• Assigned task:
Only one stretch of the data below should be repeated: the lines from the line containing "Q: What does rVV10" through the line containing "Answer: volume 32 Å³/atom", inclusive, exactly as they are.

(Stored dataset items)
• • •

Task: estimate the HISS result for MgCd2Se2Te [Cm].
Answer: volume 30 Å³/atom

Task: estimate the optB88-vdW result for Cu$_2$SiSe$_3$ [Imm2, no. 44] (under 2 GPa).
Answer: volume 21 Å³/atom

Task: estimate the DFT-r2SCAN result for Ti$_3$Co$_2$Cu [P4/mmm, no. 123].
Answer: volume 14 Å³/atom

Q: What does rVV10 give for L12 FeCu$_3$ [Pm$\bar{3}$m, no. 221] (remark: not the ground state)?
A: The volume is 12 Å³/atom.

Task: estimate the rVV10 result for TaMn4Ru [F-43m] (+1% biaxial strain in the (111) plane).
Answer: volume 13 Å³/atom

Task: estimate the GAM result for ordered PbS$_{0.2}$Se$_{0.8}$ [C2/m, no. 12].
Answer: volume 32 Å³/atom

Q: What does B1WC give for KGaTe2 [I-42d]?
A: The volume is 35 Å³/atom.

Q: What does DFT-r2SCAN give for ScAl$_5$N$_6$ [P31m, no. 157]?
A: The volume is 11 Å³/atom.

• • •

• Response below:
Q: What does rVV10 give for L12 FeCu$_3$ [Pm$\bar{3}$m, no. 221] (remark: not the ground state)?
A: The volume is 12 Å³/atom.

Task: estimate the rVV10 result for TaMn4Ru [F-43m] (+1% biaxial strain in the (111) plane).
Answer: volume 13 Å³/atom

Task: estimate the GAM result for ordered PbS$_{0.2}$Se$_{0.8}$ [C2/m, no. 12].
Answer: volume 32 Å³/atom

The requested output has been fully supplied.